• [ASSIGNMENT]:
Answer with the exact lines of the following material from the one containing "PET-OMAD-S (machine-learned potential)" through the one containing "r2SCAN+rVV10 run on", both end lines included.
*** DATASET EXCERPTS Section Begins ***
DFT results

H₂OF₃ [P2]
functional: BSE on r2SCAN
linear dichroism of the O K edge: 10.608 Mb
depth of the O K edge's first peak under the conduction band by the Bethe-Salpeter equation: 8.0 eV

(NO₂F)(ClF₅) [Cm]
functional: BSE on r2SCAN
linear dichroism of the O K edge: 10.722 Mb
depth of the O K edge's first peak under the conduction band by the Bethe-Salpeter equation: 5.6 eV

H₂SeO₄ [P4̄]
functional: BSE on r2SCAN
linear dichroism of the O K edge: 0.926 Mb
depth of the O K edge's first peak under the conduction band by the Bethe-Salpeter equation: 3.7 eV

scheelite-type NaIO₄ [I4₁/a]
functional: BSE on r2SCAN
linear dichroism of the O K edge: 0.973 Mb
depth of the O K edge's first peak under the conduction band by the Bethe-Salpeter equation: 2.9 eV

r2SCAN run on KAg3ZrSe3S (R3m) finished: m_e* = 0.30 m₀
rMS-RPBEl run on Ir6Al2B(1 1 1) surface (Fm-3m), slab thickness = 18.1 Å finished: N(E) within ~0.2 eV of E_F = 0.635 states/eV per atom
PET-OMat-S (machine-learned potential) run on Ti3TaAl2C2 (P3m1) finished: cell volume per atom = 14.1 A^3/atom
PET-OMAD-S (machine-learned potential) run on SrLa2Ir6Si6 (Fmmm) finished: B_0 = 143 GPa
HSE06 run on SrCa2Te3 (Immm), (001) surface, 20.4 Å film finished: E_vac − E_VBM = 4.85 eV
r2SCAN+rVV10 run on HfNi3Zn2 (P-3m1), cadmium on the zinc site (CdZn) (next to 3 Hf, 8 Ni and 3 Zn), 1/12 substitution finished: N(E) within ~0.4 eV of E_F = 0.572 states/eV per atom
PBEsol run on Zr4Au4AlGa3 (P-43m) finished: harmonic average of the effective mass of holes over crystal directions = 0.271 m₀, arithmetic mean of the Voigt and Reuss shear moduli = 53.80 GPa, E_Hill = 141.8 GPa, largest normal-mode wavenumber at the simulation cell's Brillouin-zone center = 288.1 1/cm, formation energy referenced to the F-43m phases of ZrAuGa and ZrAuAl = -0.101 meV per atom, Poisson's ratio ν_H in the Hill approximation = 0.318
optB88-vdW run on cubic hafnium pyrovanadate (Pa-3) (remark: doubtful: it includes the strain energy of another functional's geometry) finished: enthalpy of formation = -2.94 eV atom⁻¹
r2SCAN+D3(BJ) run on Ca4H2F2Br3Cl (Fmm2) finished: harmonic average of the effective mass of holes over crystal directions = 1.423 m₀, arithmetic mean of the Voigt and Reuss shear moduli = 21.81 GPa, E_Hill = 52.99 GPa, formation energy referenced to the P-4m2 phases of Ca2HFBr2 and Ca2HFCl2 = 5.765 meV per atom, Poisson's ratio ν_H in the Hill approximation = 0.215
AM05 run on HfTa2Nb3N6 (P-6m2), neutral native nitrogen interstitial (N_i), 48 atoms per supercell finished: N(E) within ~0.4 eV of E_F = 0.226 states/eV per atom
r2SCAN run on CrRu2Zn(1 1 0) surface (P4/mmm), slab thickness = 6.1 Å finished: work function φ = 4.81 eV
HSE06 run on aluminum niobate(0 1 0) surface (P21212), slab thickness = 9.9 Å finished: computed band gap E_g = 3.97 eV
Within SevenNet-l3i5 (machine-learned potential), orthorhombic Ba2CaHf2ZrO9 (space group No. 38) is found to have a highest zone-centre vibration of the computed cell of 774.0 cm⁻¹.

First-principles data

ωB97M-V//ωB97X-D3(BJ) run on electron-induced dipolar dissociation of gaseous GeBr2I2 into Br⁻ and GeBrI2⁺ (remark: not checked against measurements) finished: reaction threshold energy from thermochemistry at 0 K = 7.45 eV
PBE0-D3(BJ)//ωB97X-D3(BJ) run on e + Ru(CO)2(PF3) → PF3 + Ru(CO)2+ + 2e (dissociative ionization, gas phase) (remark: not checked against measurements) finished: reaction threshold energy from thermochemistry at 0 K = 9.09 eV
CCSD(T)//ωB97X-D3(BJ) run on the gas-phase dissociative ionization e⁻ + SiHMe(OEt)2 → SiHMe(OEt)⁺ + OEt + 2 e⁻ (remark: not checked against measurements; a structure keeps a stray imaginary mode) finished: reaction threshold energy from thermochemistry at 0 K = 11.54 eV
PBE0-D3(BJ)//ωB97X-D3(BJ) run on the gas-phase dissociative electron attachment e⁻ + MoF2(OH) → MoF2 + OH⁻ (remark: not checked against measurements) finished: reaction threshold energy from thermochemistry at 0 K = 2.77 eV
PBE0-D3(BJ)//ωB97X-D3(BJ) run on the gas-phase ion-pair formation e⁻ + Ta(SiMe3)F4 → Ta(SiMe3)F3⁺ + F⁻ + e⁻ (remark: not checked against measurements) finished: reaction threshold energy from thermochemistry at 0 K = 9.31 eV
ωB97M-V//ωB97X-D3(BJ) run on process e⁻ + CH3CHFCH3 → CH3CHF + CH3⁻ (dissociative attachment, gas phase), parent molecule: 2-fluoropropane (remark: not checked against measurements) finished: reaction threshold energy from thermochemistry at 0 K = 3.84 eV
r2SCAN-D4//ωB97X-D3(BJ) run on gas-phase dissociative electron attachment e⁻ + BCl(NMe3) → BCl⁻ + NMe3 (remark: not checked against measurements) finished: reaction threshold energy from thermochemistry at 0 K = 0.43 eV
PBE0-D3(BJ)//ωB97X-D3(BJ) run on gas-phase ion-pair formation e⁻ + dmamp → (CH3)2NCH2C(CH3)2⁺ (rearranged) + O⁻ + e⁻, parent molecule: 1-dimethylamino-2-methyl-2-propoxyl radical (remark: not checked against measurements) finished: reaction threshold energy from thermochemistry at 0 K = 8.07 eV
B2GP-PLYP-D3(BJ)//ωB97X-D3(BJ) run on the gas-phase dissociative ionization e⁻ + SnHI3 → SnI3⁺ + H + 2 e⁻ (remark: not checked against measurements) finished: reaction threshold energy from thermochemistry at 0 K = 10.18 eV
B2GP-PLYP-D3(BJ)//ωB97X-D3(BJ) run on ReO2(OH)⁺ formation from gas-phase ReO3(OH) (e⁻ + ReO3(OH) → ReO2(OH)⁺ + O + 2e⁻) (remark: not checked against measurements) finished: reaction threshold energy from thermochemistry at 0 K = 15.46 eV
CCSD(T)//ωB97X-D3(BJ) run on the gas-phase dissociative ionization e⁻ + B2H6 → BH3⁺ + BH3 + 2 e⁻ (remark: not checked against measurements) finished: reaction threshold energy from thermochemistry at 0 K = 13.60 eV
B2GP-PLYP-D3(BJ)//ωB97X-D3(BJ) run on gas-phase dissociative ionization e⁻ + Te(SiMe3)F → TeF⁺ + SiMe3 + 2 e⁻ (remark: not checked against measurements) finished: reaction threshold energy from thermochemistry at 0 K = 11.95 eV
CCSD(T)//ωB97X-D3(BJ) run on SiF2Br⁺ formation from gas-phase SiF2ClBr (e⁻ + SiF2ClBr → SiF2Br⁺ + Cl + 2e⁻) (remark: not checked against measurements) finished: reaction threshold energy from thermochemistry at 0 K = 13.23 eV
CCSD(T)//ωB97X-D3(BJ) run on gas-phase dissociative ionization e⁻ + SnEt2 → SnEt + C2H5⁺ + 2 e⁻ (remark: not checked against measurements) finished: reaction threshold energy from thermochemistry at 0 K = 10.29 eV
r2SCAN-D4//ωB97X-D3(BJ) run on electron-induced dipolar dissociation of gaseous CH2FCl into H⁻ and CHFCl⁺ (remark: not checked against measurements) finished: reaction threshold energy from thermochemistry at 0 K = 11.79 eV
CCSD(T)//ωB97X-D3(BJ) run on electron-induced dipolar dissociation of gaseous Si(O)H into H⁻ and SiO⁺ (remark: not checked against measurements) finished: reaction threshold energy from thermochemistry at 0 K = 11.72 eV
*** DATASET EXCERPTS Section Ends ***
• [RESPONSE]:
PET-OMAD-S (machine-learned potential) run on SrLa2Ir6Si6 (Fmmm) finished: B_0 = 143 GPa
HSE06 run on SrCa2Te3 (Immm), (001) surface, 20.4 Å film finished: E_vac − E_VBM = 4.85 eV
r2SCAN+rVV10 run on HfNi3Zn2 (P-3m1), cadmium on the zinc site (CdZn) (next to 3 Hf, 8 Ni and 3 Zn), 1/12 substitution finished: N(E) within ~0.4 eV of E_F = 0.572 states/eV per atom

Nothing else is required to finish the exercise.